**PROMPT**
Repeat exactly the lines of the entries below from the one with "Calculations on a (111)" through the one with "Measurements on the", both ends included, and nothing else.

**RECORDED DATA**
With optB88-vdW, we obtain for a (11-20) slab of ordered Ga0.8Al0.2As in #160 (8.1 Å film) (remark: doubtful: it includes the strain energy of another functional's geometry) a surface energy σ of 0.75 J m⁻².
With MACE-MPA-0 (machine-learned potential), we obtain for the (100) surface of WMo5 in P2/m (10.9 Å film) a surface energy σ of 3.25 J m⁻².
Calculations on a (010) slab of ordered Ni2Ge0.5Si0.5 in #31 (5.0 Å film) with r²SCAN (remark: doubtful: it includes the strain energy of another functional's geometry) yield a surface energy σ of 1.96 J m⁻².
Calculations on a (110) slab of NbRuCoAl in #99 (6.5 Å film) with r²SCAN (remark: doubtful: it includes the strain energy of another functional's geometry) yield a surface energy σ of 1.97 J m⁻².
With PBE, we obtain for a (11-20) slab of MgGeN2 in #156 (11.2 Å film) (remark: doubtful: it includes the strain energy of another functional's geometry) a surface energy σ of 1.01 J m⁻².
With PBEsol, we obtain for a (11-20) slab of CoCu in #187 (4.9 Å film) a surface energy σ of 2.33 J m⁻².
Calculations on a (111) slab of Sc3In in #221 (7.7 Å film) with PET-MAD-S 1.6 (machine-learned potential) yield a surface energy σ of 1.32 J m⁻².
Calculations on a (001) slab of Hf2ZrC3 in #71 (14.6 Å film) with PBE (remark: doubtful: it includes the strain energy of another functional's geometry) yield a surface energy σ of 3.71 J m⁻².
With LDA, we obtain for a (110) slab of cubic AlN in #216 (6.2 Å film) (remark: doubtful: it includes the strain energy of another functional's geometry) a surface energy σ of 2.51 J m⁻².
With LDA, we obtain for the (10-10) surface of NiAs-type NiTe in P63/mmc (10.3 Å film) (remark: doubtful: it includes the strain energy of another functional's geometry) a surface energy σ of 0.82 J m⁻².
With PBE+D3, we obtain for a (11-20) slab of AlB2P3 in #156 (3.4 Å film) (remark: doubtful: it includes the strain energy of another functional's geometry) a surface energy σ of 0.84 J m⁻².
Measurements on the (110) surface of GaP (F-43m) find a surface energy of 1.9 J/m² (zinc-blende, (110) face). Calculations on a (110) slab of zinc blende GaP (7.7 Å film) with PET-OMat-S (machine-learned potential) yield a surface energy σ of 0.74 J m⁻².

InI, sheet, -1.6% biaxial strain in its plane
functional: DFT-PBEsol
direction-averaged hole mass m_h (harmonic mean): 0.241 m0
strain energy: 3.311 meV/atom
mean in-plane stress (σ_xx + σ_yy)/2 (negative in compression): -0.461 N/m

Ge3Si in R3m
functional: DFT-PBE
remark: doubtful: the gap is so narrow that the bands may be inverted
direction-averaged hole mass m_h (harmonic mean): 0.051 m0

Cu2CaO4 in I41/a, tetragonal, -3% equibiaxial strain in (001)
functional: DFT-r2SCAN
remark: doubtful
direction-averaged hole mass m_h (harmonic mean): 3.795 m0

AlIn4P5 in Imm2, orthorhombic, 2 GPa
functional: DFT-PBE
direction-averaged hole mass m_h (harmonic mean): 0.191 m0

ZrPbO3 in P4mm, tetragonal, +1% equibiaxial strain in (001)
functional: r2SCAN+rVV10
direction-averaged hole mass m_h (harmonic mean): 0.605 m0

SnCS4 in C2/m, monoclinic
functional: DFT-r2SCAN
direction-averaged hole mass m_h (harmonic mean): 0.211 m0

Mg3ZnS3Se in Pmm2, -1% biaxial strain in the (001) plane
functional: GLLB-SC
direction-averaged hole mass m_h (harmonic mean): 0.970 m0

Sn4S5Se3 in Cm, monoclinic, Cm site ordering, fraction of unlike pairs = 33%
functional: DFT (LDA)
remark: doubtful
direction-averaged hole mass m_h (harmonic mean): 0.702 m0

PbZrBa2O6 in P4/mmm, tetragonal
functional: DFT (LDA)
remark: doubtful
direction-averaged hole mass m_h (harmonic mean): 1.107 m0

AgCu2Cl3 in I-4m2
functional: GFN1-xTB (tight binding)
remark: doubtful
direction-averaged hole mass m_h (harmonic mean): 3.345 m0

Li3KH8N4 in I-4, tetragonal
functional: DFT-PBEsol
remark: doubtful
direction-averaged hole mass m_h (harmonic mean): 5.001 m0

AlScGa2O6 in P1, triclinic, +1% equibiaxial strain in (100)
functional: DFT-PBEsol
remark: doubtful
direction-averaged hole mass m_h (harmonic mean): 3.311 m0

**RESPONSE TO THE TASK**
Calculations on a (111) slab of Sc3In in #221 (7.7 Å film) with PET-MAD-S 1.6 (machine-learned potential) yield a surface energy σ of 1.32 J m⁻².
Calculations on a (001) slab of Hf2ZrC3 in #71 (14.6 Å film) with PBE (remark: doubtful: it includes the strain energy of another functional's geometry) yield a surface energy σ of 3.71 J m⁻².
With LDA, we obtain for a (110) slab of cubic AlN in #216 (6.2 Å film) (remark: doubtful: it includes the strain energy of another functional's geometry) a surface energy σ of 2.51 J m⁻².
With LDA, we obtain for the (10-10) surface of NiAs-type NiTe in P63/mmc (10.3 Å film) (remark: doubtful: it includes the strain energy of another functional's geometry) a surface energy σ of 0.82 J m⁻².
With PBE+D3, we obtain for a (11-20) slab of AlB2P3 in #156 (3.4 Å film) (remark: doubtful: it includes the strain energy of another functional's geometry) a surface energy σ of 0.84 J m⁻².
Measurements on the (110) surface of GaP (F-43m) find a surface energy of 1.9 J/m² (zinc-blende, (110) face). Calculations on a (110) slab of zinc blende GaP (7.7 Å film) with PET-OMat-S (machine-learned potential) yield a surface energy σ of 0.74 J m⁻².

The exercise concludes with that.